▶ Task goal
The number of lines containing the word "Pnma" is all you should give; count them in the records below.
=== Begin Enclosure ===
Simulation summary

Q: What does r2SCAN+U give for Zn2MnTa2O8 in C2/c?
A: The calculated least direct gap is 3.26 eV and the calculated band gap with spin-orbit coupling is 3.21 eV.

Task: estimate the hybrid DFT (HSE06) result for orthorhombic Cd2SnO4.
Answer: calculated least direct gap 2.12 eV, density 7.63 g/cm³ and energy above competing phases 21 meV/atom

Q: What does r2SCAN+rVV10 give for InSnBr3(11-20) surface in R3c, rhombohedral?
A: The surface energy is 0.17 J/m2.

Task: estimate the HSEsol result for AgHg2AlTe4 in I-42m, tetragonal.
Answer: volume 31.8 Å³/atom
=== End Enclosure ===
=== Begin Enclosure ===
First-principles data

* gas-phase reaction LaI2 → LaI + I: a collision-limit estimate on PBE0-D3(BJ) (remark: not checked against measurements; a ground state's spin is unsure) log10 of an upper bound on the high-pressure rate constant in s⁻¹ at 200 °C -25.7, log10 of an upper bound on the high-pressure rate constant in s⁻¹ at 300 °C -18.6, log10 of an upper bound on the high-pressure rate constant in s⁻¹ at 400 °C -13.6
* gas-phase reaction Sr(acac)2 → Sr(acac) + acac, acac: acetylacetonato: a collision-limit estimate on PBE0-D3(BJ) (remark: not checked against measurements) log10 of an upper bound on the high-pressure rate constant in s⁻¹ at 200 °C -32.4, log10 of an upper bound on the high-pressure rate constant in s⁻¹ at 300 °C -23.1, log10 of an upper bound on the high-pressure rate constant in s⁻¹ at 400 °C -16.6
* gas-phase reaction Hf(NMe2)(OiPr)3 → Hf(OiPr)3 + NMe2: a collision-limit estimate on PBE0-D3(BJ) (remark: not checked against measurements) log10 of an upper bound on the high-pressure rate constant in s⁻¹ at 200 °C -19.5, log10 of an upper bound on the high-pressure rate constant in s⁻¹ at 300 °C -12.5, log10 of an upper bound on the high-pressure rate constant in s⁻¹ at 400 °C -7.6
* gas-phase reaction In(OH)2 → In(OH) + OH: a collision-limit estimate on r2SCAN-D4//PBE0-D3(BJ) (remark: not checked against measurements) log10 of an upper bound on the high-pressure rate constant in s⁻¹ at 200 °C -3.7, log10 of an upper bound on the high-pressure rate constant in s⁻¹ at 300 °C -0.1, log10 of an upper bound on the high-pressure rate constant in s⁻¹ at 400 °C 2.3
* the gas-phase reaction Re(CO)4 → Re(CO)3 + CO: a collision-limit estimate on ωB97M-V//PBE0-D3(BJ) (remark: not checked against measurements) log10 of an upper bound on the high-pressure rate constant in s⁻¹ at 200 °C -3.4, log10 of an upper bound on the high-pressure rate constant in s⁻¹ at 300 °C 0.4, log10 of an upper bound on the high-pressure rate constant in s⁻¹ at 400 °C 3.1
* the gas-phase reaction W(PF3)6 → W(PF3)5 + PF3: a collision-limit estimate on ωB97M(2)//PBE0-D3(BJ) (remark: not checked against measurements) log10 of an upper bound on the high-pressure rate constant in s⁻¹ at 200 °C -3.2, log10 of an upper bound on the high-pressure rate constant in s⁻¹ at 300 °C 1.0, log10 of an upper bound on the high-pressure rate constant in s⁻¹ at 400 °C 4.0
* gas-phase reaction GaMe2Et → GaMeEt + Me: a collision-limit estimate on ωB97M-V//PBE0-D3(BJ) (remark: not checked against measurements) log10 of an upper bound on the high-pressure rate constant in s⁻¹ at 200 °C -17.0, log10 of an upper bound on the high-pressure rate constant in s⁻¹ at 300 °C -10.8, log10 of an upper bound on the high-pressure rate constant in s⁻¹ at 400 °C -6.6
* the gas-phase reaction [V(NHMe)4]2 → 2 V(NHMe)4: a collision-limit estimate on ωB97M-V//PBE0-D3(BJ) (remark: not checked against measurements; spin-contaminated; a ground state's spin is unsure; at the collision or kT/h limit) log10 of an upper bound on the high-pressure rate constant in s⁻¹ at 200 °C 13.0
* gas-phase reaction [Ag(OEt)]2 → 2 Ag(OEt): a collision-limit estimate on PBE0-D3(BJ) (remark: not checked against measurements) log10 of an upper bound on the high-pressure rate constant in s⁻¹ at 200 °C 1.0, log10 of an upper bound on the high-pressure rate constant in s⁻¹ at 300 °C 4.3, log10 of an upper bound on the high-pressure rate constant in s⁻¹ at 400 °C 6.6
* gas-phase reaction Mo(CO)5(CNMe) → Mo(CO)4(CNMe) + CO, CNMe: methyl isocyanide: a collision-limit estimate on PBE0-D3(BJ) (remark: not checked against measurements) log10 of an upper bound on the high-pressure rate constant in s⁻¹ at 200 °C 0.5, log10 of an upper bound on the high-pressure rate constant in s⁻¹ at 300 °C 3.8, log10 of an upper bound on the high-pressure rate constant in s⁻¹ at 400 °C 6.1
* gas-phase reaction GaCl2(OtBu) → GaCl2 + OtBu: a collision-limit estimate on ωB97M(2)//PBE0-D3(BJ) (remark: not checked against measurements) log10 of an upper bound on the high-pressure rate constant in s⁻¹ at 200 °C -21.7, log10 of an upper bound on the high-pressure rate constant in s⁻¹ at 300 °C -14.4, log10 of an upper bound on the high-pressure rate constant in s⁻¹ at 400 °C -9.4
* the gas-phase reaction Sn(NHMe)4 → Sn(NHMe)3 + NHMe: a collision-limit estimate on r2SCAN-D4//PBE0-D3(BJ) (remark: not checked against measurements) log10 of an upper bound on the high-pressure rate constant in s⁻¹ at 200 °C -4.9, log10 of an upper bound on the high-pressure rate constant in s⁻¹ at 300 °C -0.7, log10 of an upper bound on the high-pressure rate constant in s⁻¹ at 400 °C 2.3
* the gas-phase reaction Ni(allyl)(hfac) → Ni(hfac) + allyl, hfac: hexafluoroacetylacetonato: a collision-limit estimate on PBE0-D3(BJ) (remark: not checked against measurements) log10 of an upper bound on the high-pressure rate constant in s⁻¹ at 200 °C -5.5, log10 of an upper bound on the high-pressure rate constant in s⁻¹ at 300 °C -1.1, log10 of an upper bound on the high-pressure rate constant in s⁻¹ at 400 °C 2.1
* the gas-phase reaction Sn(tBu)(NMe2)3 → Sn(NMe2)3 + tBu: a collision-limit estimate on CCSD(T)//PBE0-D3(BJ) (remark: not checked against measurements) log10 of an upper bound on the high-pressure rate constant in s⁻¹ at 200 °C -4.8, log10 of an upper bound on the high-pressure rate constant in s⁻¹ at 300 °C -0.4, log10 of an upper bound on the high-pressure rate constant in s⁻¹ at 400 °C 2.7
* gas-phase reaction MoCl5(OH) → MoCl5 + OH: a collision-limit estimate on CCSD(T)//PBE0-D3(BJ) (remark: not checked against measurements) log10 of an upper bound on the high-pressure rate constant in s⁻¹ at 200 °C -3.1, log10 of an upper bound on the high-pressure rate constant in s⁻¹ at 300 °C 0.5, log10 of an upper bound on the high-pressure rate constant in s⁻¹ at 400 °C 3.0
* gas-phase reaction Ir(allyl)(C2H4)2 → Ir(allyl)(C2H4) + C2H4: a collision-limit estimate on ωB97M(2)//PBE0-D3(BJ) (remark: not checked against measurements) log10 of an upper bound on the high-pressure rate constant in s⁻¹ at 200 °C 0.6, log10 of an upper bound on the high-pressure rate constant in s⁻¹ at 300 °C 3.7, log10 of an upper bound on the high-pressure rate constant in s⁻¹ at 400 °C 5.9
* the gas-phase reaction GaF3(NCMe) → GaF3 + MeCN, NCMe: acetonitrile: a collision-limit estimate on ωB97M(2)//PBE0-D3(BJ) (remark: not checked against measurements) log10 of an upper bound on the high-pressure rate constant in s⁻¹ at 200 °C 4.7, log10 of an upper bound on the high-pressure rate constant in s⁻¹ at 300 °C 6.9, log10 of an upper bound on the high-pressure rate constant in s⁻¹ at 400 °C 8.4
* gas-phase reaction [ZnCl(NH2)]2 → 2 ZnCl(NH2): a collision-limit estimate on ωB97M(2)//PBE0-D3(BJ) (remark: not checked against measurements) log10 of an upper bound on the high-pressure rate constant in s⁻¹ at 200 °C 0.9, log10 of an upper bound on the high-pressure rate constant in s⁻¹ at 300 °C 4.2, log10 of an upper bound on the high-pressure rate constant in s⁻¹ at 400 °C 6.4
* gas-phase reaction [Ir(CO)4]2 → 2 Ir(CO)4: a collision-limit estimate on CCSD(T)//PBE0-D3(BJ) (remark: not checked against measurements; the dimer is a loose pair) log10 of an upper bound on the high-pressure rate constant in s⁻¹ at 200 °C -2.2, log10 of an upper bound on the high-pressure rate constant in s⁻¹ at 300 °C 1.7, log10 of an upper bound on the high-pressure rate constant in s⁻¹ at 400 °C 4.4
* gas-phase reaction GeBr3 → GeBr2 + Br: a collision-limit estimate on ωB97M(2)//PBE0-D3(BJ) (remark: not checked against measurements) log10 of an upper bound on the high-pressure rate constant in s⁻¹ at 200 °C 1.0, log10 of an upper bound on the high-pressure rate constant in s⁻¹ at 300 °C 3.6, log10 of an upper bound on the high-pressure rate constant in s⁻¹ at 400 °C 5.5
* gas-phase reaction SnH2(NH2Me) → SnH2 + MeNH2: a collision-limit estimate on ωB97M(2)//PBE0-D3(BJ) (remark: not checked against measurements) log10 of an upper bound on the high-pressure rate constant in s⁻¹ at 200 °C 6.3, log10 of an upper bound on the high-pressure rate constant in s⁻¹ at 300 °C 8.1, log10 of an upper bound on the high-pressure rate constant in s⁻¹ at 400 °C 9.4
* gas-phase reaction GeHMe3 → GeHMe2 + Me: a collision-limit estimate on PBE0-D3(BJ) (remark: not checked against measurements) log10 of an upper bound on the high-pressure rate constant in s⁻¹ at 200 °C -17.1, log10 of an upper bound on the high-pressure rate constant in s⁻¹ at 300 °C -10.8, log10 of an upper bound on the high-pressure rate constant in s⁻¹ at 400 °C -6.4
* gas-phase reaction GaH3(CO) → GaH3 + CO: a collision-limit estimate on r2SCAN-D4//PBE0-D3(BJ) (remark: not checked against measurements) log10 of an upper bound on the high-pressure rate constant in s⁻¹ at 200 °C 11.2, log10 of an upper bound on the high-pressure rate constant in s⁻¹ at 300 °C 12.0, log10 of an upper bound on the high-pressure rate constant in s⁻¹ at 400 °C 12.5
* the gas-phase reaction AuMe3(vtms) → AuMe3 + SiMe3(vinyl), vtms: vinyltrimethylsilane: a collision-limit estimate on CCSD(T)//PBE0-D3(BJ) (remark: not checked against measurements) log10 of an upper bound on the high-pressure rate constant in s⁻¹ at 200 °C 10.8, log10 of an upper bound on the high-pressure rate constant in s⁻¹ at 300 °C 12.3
=== End Enclosure ===
=== Begin Enclosure ===
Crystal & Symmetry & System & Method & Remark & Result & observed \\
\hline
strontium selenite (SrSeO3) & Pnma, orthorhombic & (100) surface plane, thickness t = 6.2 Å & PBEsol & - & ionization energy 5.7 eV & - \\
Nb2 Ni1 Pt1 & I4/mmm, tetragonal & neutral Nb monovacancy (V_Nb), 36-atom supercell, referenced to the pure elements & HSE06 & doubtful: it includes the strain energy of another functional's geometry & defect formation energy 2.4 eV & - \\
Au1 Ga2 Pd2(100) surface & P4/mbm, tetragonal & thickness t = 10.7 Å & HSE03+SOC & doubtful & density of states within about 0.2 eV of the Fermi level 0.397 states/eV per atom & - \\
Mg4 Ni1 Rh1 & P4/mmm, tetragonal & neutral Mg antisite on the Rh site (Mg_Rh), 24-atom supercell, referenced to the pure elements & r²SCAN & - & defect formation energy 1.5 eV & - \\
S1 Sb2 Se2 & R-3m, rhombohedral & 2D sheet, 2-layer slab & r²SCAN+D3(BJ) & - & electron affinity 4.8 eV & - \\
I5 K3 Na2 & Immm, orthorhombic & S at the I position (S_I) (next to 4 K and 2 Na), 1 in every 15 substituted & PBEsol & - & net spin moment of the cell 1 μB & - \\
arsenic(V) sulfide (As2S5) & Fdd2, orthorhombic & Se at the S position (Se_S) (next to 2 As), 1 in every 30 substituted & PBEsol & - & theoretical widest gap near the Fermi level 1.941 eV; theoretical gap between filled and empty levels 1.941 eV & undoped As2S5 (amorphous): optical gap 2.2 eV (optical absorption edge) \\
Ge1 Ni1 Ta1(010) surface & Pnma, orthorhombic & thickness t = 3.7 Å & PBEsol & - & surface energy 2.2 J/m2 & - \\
=== End Enclosure ===
▶ Solved problem
2